Every record must be retyped exactly as it reads.

■ **Collected data**:
------------------------------------
First-principles data

## mercury zinc selenide HgZnSe2 (#160), biaxially strained by -1% in the (0001) plane ({111} in cubic notation)
PBEsol results
computed highest occupied to lowest unoccupied eigenvalue gap: 0.000 eV

## Al5Ga3As4Sb4 (#156), beryllium incorporated on the aluminum sublattice (site 4 of 5), doped with 20% beryllium
PBEsol+D3(BJ) results
computed highest occupied to lowest unoccupied eigenvalue gap: 0.000 eV

## Li6LaYBi4 (P2/m)
PBEsol results
computed highest occupied to lowest unoccupied eigenvalue gap: 0.000 eV

## GaSb (gallium antimonide) (#36), tin incorporated on the antimony sublattice, 25% Sn doping, -1% biaxial strain in the (10-10) plane
PBE results
computed highest occupied to lowest unoccupied eigenvalue gap: 0.000 eV

## sodium titanium molybdenum oxide Na2TiMoO6 (#146), bismuth incorporated on the titanium sublattice, 1 out of 4
LDA+U results
computed highest occupied to lowest unoccupied eigenvalue gap: 0.000 eV

## LaGaO3 (Imma), Ti substituting for La, 1 in 6
r2SCAN0 results
computed highest occupied to lowest unoccupied eigenvalue gap: 4.317 eV
total magnetization of the cell: 1 Bohr magnetons
largest local magnetic moment (spin contribution): 0.733 Bohr magnetons

## SnPb3Te4 (R3m), Bi substituting for Sn, 1 in 4
PBEsol results
computed highest occupied to lowest unoccupied eigenvalue gap: 0.000 eV

## silicon-III, arsenic substitutional, 1 out of 32
SCC-DFTB (tight binding) results
computed highest occupied to lowest unoccupied eigenvalue gap: 0.000 eV

## Sn2Si5Ge7 (Imm2), neutral Ge-on-Sn antisite, 28-atom cell
PBE results
computed highest occupied to lowest unoccupied eigenvalue gap: 0.141 eV

## Se (selenium) (#152), chlorine substitutional, 1-in-27 doping, with -2.25% equibiaxial strain parallel to (0001)
PBE results
computed highest occupied to lowest unoccupied eigenvalue gap: 0.000 eV

## Pb3GeTeSe3 (Cm), Cl substituting for Se (6-fold site), 16.7% Cl
PBE results
computed highest occupied to lowest unoccupied eigenvalue gap: 0.000 eV

## Pb2ZrTiO6 (PZT 50/50) (#25), indium incorporated on the lead sublattice, 1 out of 8
HSEsol results
computed highest occupied to lowest unoccupied eigenvalue gap: 1.277 eV
total magnetization of the cell: 1 Bohr magnetons
largest local magnetic moment (spin contribution): 0.163 Bohr magnetons

## TlPF6 (thallium hexafluorophosphate) (#166), cadmium incorporated on the thallium sublattice, at a (0001) biaxial strain of -1% (ordered structure's axes), site fraction 1/4
HSE06@PBE results
computed highest occupied to lowest unoccupied eigenvalue gap: 1.638 eV
total magnetization of the cell: 1 Bohr magnetons
largest local magnetic moment (spin contribution): 0.334 Bohr magnetons

## PbSi3C4 (#156), iron incorporated on the silicon sublattice (site 3 of 3), 1 out of 12
PBEsol results
computed highest occupied to lowest unoccupied eigenvalue gap: 0.000 eV

## Co3O4 (Fd-3m), C substituting for O, 12.5% C
PBE results
remark: doubtful: the moment doesn't fit the electron count, so bands are partly filled on this k-mesh
computed highest occupied to lowest unoccupied eigenvalue gap: 0.000 eV

## Sc3InN4 (P4/mmm), Si substituting for In, 1 in 4
PBEsol results
computed highest occupied to lowest unoccupied eigenvalue gap: 0.000 eV

## HfSSe (P3m1), As substituting for Se (site 2 of 4), 25% As
PBE+D3(BJ) results
computed highest occupied to lowest unoccupied eigenvalue gap: 0.000 eV

## Ca4BiAs (I4mm), Si substituting for As, 1 in 5
PBEsol results
computed highest occupied to lowest unoccupied eigenvalue gap: 0.000 eV

## Al4B2As3Sb3 (#156), neutral arsenic-on-antimony antisite (next to 3 Al and 1 B), 36-atom simulation cell
PBE results
computed highest occupied to lowest unoccupied eigenvalue gap: 0.000 eV

## orthorhombic lanthanum tantalate, phosphorus incorporated on the oxygen sublattice (site 1 of 4), doped with 6.25% phosphorus
HSE06 results
computed highest occupied to lowest unoccupied eigenvalue gap: 1.629 eV
total magnetization of the cell: 1 Bohr magnetons
largest local magnetic moment (spin contribution): 0.322 Bohr magnetons

## tantalum niobium antimonide TaNbSb2 (#44)
r2SCAN results
computed highest occupied to lowest unoccupied eigenvalue gap: 0.000 eV

## ThGa2 intermetallic (#141), +1.6% biaxial strain in the (001) plane
r2SCANh+D4 results
computed highest occupied to lowest unoccupied eigenvalue gap: 0.026 eV

## Hg2Mg2Se3Te (#156), bismuth incorporated on the tellurium sublattice, 1 out of 4
r2SCAN results
remark: doubtful: the moment doesn't fit the electron count, so bands are partly filled on this k-mesh
computed highest occupied to lowest unoccupied eigenvalue gap: 0.000 eV

## NiP2O6 (nickel metaphosphate) (#15), neutral nickel vacancy defect (site 2 of 2), 36-atom simulation cell
r2SCAN results
computed highest occupied to lowest unoccupied eigenvalue gap: 0.211 eV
------------------------------------
■ **Finished task**:
First-principles data

## mercury zinc selenide HgZnSe2 (#160), biaxially strained by -1% in the (0001) plane ({111} in cubic notation)
PBEsol results
computed highest occupied to lowest unoccupied eigenvalue gap: 0.000 eV

## Al5Ga3As4Sb4 (#156), beryllium incorporated on the aluminum sublattice (site 4 of 5), doped with 20% beryllium
PBEsol+D3(BJ) results
computed highest occupied to lowest unoccupied eigenvalue gap: 0.000 eV

## Li6LaYBi4 (P2/m)
PBEsol results
computed highest occupied to lowest unoccupied eigenvalue gap: 0.000 eV

## GaSb (gallium antimonide) (#36), tin incorporated on the antimony sublattice, 25% Sn doping, -1% biaxial strain in the (10-10) plane
PBE results
computed highest occupied to lowest unoccupied eigenvalue gap: 0.000 eV

## sodium titanium molybdenum oxide Na2TiMoO6 (#146), bismuth incorporated on the titanium sublattice, 1 out of 4
LDA+U results
computed highest occupied to lowest unoccupied eigenvalue gap: 0.000 eV

## LaGaO3 (Imma), Ti substituting for La, 1 in 6
r2SCAN0 results
computed highest occupied to lowest unoccupied eigenvalue gap: 4.317 eV
total magnetization of the cell: 1 Bohr magnetons
largest local magnetic moment (spin contribution): 0.733 Bohr magnetons

## SnPb3Te4 (R3m), Bi substituting for Sn, 1 in 4
PBEsol results
computed highest occupied to lowest unoccupied eigenvalue gap: 0.000 eV

## silicon-III, arsenic substitutional, 1 out of 32
SCC-DFTB (tight binding) results
computed highest occupied to lowest unoccupied eigenvalue gap: 0.000 eV

## Sn2Si5Ge7 (Imm2), neutral Ge-on-Sn antisite, 28-atom cell
PBE results
computed highest occupied to lowest unoccupied eigenvalue gap: 0.141 eV

## Se (selenium) (#152), chlorine substitutional, 1-in-27 doping, with -2.25% equibiaxial strain parallel to (0001)
PBE results
computed highest occupied to lowest unoccupied eigenvalue gap: 0.000 eV

## Pb3GeTeSe3 (Cm), Cl substituting for Se (6-fold site), 16.7% Cl
PBE results
computed highest occupied to lowest unoccupied eigenvalue gap: 0.000 eV

## Pb2ZrTiO6 (PZT 50/50) (#25), indium incorporated on the lead sublattice, 1 out of 8
HSEsol results
computed highest occupied to lowest unoccupied eigenvalue gap: 1.277 eV
total magnetization of the cell: 1 Bohr magnetons
largest local magnetic moment (spin contribution): 0.163 Bohr magnetons

## TlPF6 (thallium hexafluorophosphate) (#166), cadmium incorporated on the thallium sublattice, at a (0001) biaxial strain of -1% (ordered structure's axes), site fraction 1/4
HSE06@PBE results
computed highest occupied to lowest unoccupied eigenvalue gap: 1.638 eV
total magnetization of the cell: 1 Bohr magnetons
largest local magnetic moment (spin contribution): 0.334 Bohr magnetons

## PbSi3C4 (#156), iron incorporated on the silicon sublattice (site 3 of 3), 1 out of 12
PBEsol results
computed highest occupied to lowest unoccupied eigenvalue gap: 0.000 eV

## Co3O4 (Fd-3m), C substituting for O, 12.5% C
PBE results
remark: doubtful: the moment doesn't fit the electron count, so bands are partly filled on this k-mesh
computed highest occupied to lowest unoccupied eigenvalue gap: 0.000 eV

## Sc3InN4 (P4/mmm), Si substituting for In, 1 in 4
PBEsol results
computed highest occupied to lowest unoccupied eigenvalue gap: 0.000 eV

## HfSSe (P3m1), As substituting for Se (site 2 of 4), 25% As
PBE+D3(BJ) results
computed highest occupied to lowest unoccupied eigenvalue gap: 0.000 eV

## Ca4BiAs (I4mm), Si substituting for As, 1 in 5
PBEsol results
computed highest occupied to lowest unoccupied eigenvalue gap: 0.000 eV

## Al4B2As3Sb3 (#156), neutral arsenic-on-antimony antisite (next to 3 Al and 1 B), 36-atom simulation cell
PBE results
computed highest occupied to lowest unoccupied eigenvalue gap: 0.000 eV

## orthorhombic lanthanum tantalate, phosphorus incorporated on the oxygen sublattice (site 1 of 4), doped with 6.25% phosphorus
HSE06 results
computed highest occupied to lowest unoccupied eigenvalue gap: 1.629 eV
total magnetization of the cell: 1 Bohr magnetons
largest local magnetic moment (spin contribution): 0.322 Bohr magnetons

## tantalum niobium antimonide TaNbSb2 (#44)
r2SCAN results
computed highest occupied to lowest unoccupied eigenvalue gap: 0.000 eV

## ThGa2 intermetallic (#141), +1.6% biaxial strain in the (001) plane
r2SCANh+D4 results
computed highest occupied to lowest unoccupied eigenvalue gap: 0.026 eV

## Hg2Mg2Se3Te (#156), bismuth incorporated on the tellurium sublattice, 1 out of 4
r2SCAN results
remark: doubtful: the moment doesn't fit the electron count, so bands are partly filled on this k-mesh
computed highest occupied to lowest unoccupied eigenvalue gap: 0.000 eV

## NiP2O6 (nickel metaphosphate) (#15), neutral nickel vacancy defect (site 2 of 2), 36-atom simulation cell
r2SCAN results
computed highest occupied to lowest unoccupied eigenvalue gap: 0.211 eV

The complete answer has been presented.